> _INSTRUCTIONS FOR THE TASK_
Take the entries that follow and return exactly the lines from the one holding "A fitted model's" through the one holding "Ti2Si4Pd3PtW2 & P4/mmm & ML-r²SCAN & 0.00 \\", both included. Nothing else is needed.

> _DATA FOR REVIEW_
=== Begin Enclosure ===

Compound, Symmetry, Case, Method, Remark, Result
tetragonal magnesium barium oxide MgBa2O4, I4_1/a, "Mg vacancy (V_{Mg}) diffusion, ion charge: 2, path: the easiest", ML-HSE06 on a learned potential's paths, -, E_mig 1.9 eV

=== End Enclosure ===
=== Begin Enclosure ===

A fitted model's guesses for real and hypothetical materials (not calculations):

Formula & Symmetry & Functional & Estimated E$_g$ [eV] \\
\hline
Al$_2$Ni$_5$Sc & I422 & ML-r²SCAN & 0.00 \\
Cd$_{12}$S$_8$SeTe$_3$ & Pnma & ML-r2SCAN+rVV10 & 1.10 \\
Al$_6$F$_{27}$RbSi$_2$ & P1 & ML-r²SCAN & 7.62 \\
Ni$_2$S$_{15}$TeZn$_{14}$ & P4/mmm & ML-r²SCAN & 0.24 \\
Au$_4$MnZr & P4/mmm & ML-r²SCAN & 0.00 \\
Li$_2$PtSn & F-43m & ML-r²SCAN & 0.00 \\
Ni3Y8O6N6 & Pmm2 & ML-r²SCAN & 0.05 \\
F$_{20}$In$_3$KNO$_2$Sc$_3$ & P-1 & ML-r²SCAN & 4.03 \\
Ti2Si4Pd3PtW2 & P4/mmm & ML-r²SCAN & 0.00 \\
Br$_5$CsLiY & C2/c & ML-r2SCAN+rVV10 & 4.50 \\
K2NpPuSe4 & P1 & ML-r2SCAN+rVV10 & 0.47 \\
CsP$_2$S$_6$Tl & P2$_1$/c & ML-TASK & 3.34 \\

=== End Enclosure ===

> _RESULT OF THIS EXERCISE_
A fitted model's guesses for real and hypothetical materials (not calculations):

Formula & Symmetry & Functional & Estimated E$_g$ [eV] \\
\hline
Al$_2$Ni$_5$Sc & I422 & ML-r²SCAN & 0.00 \\
Cd$_{12}$S$_8$SeTe$_3$ & Pnma & ML-r2SCAN+rVV10 & 1.10 \\
Al$_6$F$_{27}$RbSi$_2$ & P1 & ML-r²SCAN & 7.62 \\
Ni$_2$S$_{15}$TeZn$_{14}$ & P4/mmm & ML-r²SCAN & 0.24 \\
Au$_4$MnZr & P4/mmm & ML-r²SCAN & 0.00 \\
Li$_2$PtSn & F-43m & ML-r²SCAN & 0.00 \\
Ni3Y8O6N6 & Pmm2 & ML-r²SCAN & 0.05 \\
F$_{20}$In$_3$KNO$_2$Sc$_3$ & P-1 & ML-r²SCAN & 4.03 \\
Ti2Si4Pd3PtW2 & P4/mmm & ML-r²SCAN & 0.00 \\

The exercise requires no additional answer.